> _Work required_
Across the entries below, how many lines contain the string "charge"? Only the number is wanted.

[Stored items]
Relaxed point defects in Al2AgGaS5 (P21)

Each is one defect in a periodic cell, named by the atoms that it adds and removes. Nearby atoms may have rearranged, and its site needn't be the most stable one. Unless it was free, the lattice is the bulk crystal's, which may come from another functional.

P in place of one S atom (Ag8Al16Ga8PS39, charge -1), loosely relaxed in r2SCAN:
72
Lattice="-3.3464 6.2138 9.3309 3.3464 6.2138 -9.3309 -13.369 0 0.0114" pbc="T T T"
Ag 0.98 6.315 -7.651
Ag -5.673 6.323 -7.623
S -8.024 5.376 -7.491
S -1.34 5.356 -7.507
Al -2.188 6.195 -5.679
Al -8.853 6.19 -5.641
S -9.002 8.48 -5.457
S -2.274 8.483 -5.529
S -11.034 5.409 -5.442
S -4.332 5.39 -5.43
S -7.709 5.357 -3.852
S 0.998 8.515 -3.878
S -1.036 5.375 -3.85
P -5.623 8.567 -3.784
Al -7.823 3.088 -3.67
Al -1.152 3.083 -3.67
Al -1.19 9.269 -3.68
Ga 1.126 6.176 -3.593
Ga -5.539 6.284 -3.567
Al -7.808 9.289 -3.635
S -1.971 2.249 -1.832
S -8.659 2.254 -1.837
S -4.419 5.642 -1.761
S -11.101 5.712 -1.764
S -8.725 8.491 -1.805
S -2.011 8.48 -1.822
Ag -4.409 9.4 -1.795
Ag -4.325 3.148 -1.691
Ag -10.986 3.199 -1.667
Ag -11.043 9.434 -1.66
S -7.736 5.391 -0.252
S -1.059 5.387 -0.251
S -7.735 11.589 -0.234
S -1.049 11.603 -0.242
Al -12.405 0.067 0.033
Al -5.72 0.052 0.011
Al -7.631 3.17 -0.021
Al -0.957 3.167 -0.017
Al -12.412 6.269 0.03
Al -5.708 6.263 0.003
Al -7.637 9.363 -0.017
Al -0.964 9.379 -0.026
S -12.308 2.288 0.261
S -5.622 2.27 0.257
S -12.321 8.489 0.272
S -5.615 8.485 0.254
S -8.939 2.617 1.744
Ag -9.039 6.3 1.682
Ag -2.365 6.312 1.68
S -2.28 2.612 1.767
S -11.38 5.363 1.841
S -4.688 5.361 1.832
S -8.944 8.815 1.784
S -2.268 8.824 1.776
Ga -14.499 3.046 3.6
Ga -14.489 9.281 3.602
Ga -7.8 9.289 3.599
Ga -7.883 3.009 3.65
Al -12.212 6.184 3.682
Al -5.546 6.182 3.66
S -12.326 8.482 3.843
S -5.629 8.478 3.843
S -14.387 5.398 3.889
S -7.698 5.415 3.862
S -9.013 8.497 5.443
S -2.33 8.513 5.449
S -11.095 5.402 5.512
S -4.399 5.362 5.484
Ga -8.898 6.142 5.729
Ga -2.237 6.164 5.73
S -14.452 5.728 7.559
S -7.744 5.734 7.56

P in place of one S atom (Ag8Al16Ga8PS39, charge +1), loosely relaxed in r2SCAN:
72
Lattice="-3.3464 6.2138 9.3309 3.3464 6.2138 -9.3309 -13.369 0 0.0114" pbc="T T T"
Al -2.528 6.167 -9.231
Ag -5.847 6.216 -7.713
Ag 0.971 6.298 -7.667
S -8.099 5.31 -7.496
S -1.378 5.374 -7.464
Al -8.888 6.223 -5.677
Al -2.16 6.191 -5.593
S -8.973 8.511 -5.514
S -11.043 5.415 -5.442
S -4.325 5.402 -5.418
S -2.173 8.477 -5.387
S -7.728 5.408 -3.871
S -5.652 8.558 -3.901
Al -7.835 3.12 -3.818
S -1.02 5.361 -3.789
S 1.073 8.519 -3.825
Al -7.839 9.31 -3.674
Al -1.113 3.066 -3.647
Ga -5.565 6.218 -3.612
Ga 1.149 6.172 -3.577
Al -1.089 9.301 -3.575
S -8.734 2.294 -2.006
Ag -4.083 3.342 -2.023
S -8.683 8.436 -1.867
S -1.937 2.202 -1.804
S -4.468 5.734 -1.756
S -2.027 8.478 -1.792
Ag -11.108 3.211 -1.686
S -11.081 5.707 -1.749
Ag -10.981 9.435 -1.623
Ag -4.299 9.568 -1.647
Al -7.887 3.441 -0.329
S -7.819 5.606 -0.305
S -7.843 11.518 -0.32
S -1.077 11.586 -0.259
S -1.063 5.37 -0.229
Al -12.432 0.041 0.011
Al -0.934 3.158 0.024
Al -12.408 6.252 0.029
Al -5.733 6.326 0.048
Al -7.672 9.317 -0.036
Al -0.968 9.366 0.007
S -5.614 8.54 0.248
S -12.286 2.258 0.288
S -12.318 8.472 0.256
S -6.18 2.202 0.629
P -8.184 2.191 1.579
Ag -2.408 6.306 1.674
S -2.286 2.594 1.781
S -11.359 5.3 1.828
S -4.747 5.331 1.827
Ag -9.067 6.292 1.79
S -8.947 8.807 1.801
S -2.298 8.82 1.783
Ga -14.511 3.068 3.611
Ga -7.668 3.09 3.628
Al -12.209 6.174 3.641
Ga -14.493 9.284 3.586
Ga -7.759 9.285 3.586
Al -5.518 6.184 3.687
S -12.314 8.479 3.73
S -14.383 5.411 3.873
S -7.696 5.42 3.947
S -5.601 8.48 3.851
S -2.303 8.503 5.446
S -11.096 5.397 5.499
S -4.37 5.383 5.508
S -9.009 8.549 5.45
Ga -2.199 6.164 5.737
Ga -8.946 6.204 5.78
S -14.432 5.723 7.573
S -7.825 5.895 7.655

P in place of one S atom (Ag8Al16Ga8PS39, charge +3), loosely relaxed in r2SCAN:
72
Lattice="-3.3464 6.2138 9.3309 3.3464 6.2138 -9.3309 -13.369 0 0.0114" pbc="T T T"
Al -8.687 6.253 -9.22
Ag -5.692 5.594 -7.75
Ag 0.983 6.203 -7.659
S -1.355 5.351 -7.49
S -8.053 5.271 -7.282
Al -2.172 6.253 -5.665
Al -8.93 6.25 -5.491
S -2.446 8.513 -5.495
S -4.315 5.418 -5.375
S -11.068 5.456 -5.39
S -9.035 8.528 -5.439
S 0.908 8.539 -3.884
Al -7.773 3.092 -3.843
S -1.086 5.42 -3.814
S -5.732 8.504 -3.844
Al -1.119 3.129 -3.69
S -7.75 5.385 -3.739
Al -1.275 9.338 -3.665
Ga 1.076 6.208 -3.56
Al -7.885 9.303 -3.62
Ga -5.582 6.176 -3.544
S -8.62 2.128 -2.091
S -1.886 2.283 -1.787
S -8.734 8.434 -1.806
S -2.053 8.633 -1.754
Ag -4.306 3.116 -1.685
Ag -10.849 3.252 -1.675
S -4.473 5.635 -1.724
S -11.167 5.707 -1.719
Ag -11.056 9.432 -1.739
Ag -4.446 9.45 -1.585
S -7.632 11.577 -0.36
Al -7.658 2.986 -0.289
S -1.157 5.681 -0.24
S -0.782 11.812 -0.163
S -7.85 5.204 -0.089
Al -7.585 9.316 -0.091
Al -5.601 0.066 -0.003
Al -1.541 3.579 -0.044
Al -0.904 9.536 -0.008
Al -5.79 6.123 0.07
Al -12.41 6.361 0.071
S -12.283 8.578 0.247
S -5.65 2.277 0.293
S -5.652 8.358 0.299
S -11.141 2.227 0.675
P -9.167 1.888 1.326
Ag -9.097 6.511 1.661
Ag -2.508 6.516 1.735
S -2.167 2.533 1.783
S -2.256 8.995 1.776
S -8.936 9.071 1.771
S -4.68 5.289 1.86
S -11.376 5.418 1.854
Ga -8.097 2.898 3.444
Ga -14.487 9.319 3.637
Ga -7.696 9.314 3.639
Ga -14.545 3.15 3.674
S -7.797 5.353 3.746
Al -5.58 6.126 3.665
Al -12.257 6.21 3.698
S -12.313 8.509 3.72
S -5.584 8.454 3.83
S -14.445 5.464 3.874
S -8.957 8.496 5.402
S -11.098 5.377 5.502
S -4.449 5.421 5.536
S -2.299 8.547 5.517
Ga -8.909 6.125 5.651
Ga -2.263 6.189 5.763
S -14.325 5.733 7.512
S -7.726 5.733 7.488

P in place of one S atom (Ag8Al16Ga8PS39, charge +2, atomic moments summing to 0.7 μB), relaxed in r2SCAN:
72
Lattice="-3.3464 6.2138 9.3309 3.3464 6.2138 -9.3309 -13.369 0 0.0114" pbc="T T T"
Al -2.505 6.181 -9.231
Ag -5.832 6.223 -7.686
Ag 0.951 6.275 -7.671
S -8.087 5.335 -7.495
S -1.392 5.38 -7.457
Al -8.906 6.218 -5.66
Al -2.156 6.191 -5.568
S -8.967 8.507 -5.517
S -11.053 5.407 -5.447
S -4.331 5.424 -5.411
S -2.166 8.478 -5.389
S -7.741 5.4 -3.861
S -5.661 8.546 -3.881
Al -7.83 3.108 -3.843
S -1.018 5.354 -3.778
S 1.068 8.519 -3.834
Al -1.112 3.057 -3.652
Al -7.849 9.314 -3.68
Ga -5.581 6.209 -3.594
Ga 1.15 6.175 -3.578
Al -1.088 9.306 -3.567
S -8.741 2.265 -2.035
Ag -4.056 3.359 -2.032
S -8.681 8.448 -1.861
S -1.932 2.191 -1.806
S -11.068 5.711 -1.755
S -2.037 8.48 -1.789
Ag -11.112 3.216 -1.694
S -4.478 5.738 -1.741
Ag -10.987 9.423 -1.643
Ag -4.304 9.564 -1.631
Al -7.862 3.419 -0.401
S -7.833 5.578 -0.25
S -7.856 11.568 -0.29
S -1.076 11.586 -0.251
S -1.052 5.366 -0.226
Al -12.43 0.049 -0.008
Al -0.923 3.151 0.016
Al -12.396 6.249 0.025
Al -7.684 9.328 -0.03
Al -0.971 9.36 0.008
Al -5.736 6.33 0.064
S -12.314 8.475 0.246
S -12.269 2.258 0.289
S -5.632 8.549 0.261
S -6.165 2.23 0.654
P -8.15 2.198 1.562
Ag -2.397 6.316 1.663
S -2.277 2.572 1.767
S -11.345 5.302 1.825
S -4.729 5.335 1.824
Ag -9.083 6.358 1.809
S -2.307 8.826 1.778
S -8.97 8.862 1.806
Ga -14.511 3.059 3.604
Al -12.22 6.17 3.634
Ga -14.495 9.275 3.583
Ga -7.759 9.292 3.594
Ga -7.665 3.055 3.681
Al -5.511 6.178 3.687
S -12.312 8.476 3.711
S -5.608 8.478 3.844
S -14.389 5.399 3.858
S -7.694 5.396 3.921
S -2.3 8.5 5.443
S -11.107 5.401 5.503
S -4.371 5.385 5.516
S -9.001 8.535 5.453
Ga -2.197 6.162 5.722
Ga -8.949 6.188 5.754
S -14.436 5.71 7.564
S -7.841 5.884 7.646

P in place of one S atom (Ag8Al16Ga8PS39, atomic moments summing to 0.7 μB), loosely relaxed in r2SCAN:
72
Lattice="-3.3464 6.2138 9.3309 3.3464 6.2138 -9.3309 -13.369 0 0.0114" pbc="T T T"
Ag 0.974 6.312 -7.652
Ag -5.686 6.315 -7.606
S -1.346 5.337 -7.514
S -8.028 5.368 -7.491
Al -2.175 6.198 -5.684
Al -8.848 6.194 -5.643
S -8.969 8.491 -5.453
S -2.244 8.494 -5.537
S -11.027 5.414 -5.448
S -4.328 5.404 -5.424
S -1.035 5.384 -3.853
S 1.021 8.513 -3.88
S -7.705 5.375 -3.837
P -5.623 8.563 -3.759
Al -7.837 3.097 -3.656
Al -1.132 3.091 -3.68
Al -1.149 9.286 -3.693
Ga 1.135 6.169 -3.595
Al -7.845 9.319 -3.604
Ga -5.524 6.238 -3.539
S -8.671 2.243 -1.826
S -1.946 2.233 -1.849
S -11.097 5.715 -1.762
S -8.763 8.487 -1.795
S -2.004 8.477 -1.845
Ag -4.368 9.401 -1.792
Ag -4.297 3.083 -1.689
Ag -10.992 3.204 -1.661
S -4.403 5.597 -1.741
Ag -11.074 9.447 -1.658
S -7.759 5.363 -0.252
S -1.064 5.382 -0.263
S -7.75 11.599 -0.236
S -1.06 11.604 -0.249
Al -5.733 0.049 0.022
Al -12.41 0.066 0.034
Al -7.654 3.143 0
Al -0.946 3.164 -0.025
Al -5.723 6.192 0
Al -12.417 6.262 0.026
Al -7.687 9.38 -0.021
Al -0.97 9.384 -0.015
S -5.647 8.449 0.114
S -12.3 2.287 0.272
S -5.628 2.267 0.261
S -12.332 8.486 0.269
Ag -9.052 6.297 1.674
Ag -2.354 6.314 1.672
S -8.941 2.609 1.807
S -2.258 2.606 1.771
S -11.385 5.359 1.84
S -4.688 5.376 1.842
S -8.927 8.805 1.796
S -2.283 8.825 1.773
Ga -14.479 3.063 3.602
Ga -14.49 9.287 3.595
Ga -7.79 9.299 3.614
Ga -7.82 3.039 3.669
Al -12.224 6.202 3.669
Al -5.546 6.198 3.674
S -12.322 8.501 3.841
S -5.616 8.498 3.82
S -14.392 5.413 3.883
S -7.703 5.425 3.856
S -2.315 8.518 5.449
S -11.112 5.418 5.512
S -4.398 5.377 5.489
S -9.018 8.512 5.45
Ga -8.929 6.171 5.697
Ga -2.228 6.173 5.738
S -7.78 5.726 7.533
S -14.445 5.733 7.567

> _Solution_
4